WHAT THIS TASK INVOLVES: Using the records that appear below, write out exactly the lines from the one with "PBEsol gives Ca₆S₃SeTe₂" through the one with "PBEsol predicts that NTi₃Zr", keeping both end lines.

Collected data entries:
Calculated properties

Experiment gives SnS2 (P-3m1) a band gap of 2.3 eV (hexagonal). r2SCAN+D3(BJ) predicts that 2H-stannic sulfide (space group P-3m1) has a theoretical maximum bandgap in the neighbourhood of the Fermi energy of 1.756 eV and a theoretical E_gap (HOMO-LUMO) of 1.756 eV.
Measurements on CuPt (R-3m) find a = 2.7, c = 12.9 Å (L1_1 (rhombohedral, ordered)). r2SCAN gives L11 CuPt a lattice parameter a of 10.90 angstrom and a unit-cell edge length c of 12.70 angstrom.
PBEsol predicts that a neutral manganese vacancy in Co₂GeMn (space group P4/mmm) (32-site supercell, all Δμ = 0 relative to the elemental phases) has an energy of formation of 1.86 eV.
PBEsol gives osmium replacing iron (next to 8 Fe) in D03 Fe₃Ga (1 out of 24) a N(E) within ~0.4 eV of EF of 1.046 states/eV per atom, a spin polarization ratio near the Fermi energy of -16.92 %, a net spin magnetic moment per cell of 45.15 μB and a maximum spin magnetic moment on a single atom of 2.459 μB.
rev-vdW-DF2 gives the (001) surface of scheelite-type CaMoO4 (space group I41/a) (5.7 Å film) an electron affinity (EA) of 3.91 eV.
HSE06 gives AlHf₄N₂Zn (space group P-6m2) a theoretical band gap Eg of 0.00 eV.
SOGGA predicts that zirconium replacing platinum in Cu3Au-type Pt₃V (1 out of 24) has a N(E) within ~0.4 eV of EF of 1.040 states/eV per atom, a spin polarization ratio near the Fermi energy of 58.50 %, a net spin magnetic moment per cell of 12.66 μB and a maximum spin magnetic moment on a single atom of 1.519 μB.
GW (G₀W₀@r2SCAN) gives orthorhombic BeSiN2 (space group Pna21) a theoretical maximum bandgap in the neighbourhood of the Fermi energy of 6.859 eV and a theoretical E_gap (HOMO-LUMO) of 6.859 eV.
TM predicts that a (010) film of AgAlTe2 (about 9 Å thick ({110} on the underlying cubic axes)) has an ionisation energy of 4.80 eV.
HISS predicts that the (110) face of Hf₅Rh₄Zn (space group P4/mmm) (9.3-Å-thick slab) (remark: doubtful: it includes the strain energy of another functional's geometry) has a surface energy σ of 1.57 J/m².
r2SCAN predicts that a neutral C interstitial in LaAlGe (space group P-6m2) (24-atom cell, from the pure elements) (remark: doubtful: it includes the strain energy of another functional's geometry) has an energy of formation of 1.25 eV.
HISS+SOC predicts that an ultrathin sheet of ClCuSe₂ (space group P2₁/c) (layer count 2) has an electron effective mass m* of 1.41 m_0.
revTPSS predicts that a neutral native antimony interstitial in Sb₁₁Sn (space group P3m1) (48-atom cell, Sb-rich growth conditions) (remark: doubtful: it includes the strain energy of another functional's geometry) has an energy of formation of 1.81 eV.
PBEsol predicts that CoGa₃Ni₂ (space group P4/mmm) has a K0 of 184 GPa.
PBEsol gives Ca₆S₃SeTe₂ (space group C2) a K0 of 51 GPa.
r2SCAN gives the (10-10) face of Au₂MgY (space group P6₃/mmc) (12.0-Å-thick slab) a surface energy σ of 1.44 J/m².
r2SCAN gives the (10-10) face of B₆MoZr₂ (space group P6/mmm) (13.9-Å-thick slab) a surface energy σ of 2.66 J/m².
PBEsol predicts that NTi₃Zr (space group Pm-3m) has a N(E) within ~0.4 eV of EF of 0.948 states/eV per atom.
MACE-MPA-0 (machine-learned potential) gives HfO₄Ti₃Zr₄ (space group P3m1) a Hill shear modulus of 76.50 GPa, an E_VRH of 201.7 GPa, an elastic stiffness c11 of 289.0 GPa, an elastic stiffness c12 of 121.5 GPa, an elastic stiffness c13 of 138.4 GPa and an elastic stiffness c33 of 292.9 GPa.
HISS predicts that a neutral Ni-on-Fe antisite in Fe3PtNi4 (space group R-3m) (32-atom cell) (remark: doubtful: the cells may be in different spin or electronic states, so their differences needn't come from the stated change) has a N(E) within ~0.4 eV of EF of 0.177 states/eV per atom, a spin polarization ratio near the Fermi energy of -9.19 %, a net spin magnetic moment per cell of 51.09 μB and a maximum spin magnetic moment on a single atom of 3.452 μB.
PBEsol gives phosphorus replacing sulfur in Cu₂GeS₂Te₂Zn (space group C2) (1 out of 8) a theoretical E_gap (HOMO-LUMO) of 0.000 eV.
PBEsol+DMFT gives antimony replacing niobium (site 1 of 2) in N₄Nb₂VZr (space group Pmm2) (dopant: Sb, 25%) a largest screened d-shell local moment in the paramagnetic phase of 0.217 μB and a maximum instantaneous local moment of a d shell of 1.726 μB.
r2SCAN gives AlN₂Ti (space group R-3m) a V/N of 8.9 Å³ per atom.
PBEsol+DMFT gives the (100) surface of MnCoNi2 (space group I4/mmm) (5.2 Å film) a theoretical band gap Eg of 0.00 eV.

TASK ANSWER:
PBEsol gives Ca₆S₃SeTe₂ (space group C2) a K0 of 51 GPa.
r2SCAN gives the (10-10) face of Au₂MgY (space group P6₃/mmc) (12.0-Å-thick slab) a surface energy σ of 1.44 J/m².
r2SCAN gives the (10-10) face of B₆MoZr₂ (space group P6/mmm) (13.9-Å-thick slab) a surface energy σ of 2.66 J/m².
PBEsol predicts that NTi₃Zr (space group Pm-3m) has a N(E) within ~0.4 eV of EF of 0.948 states/eV per atom.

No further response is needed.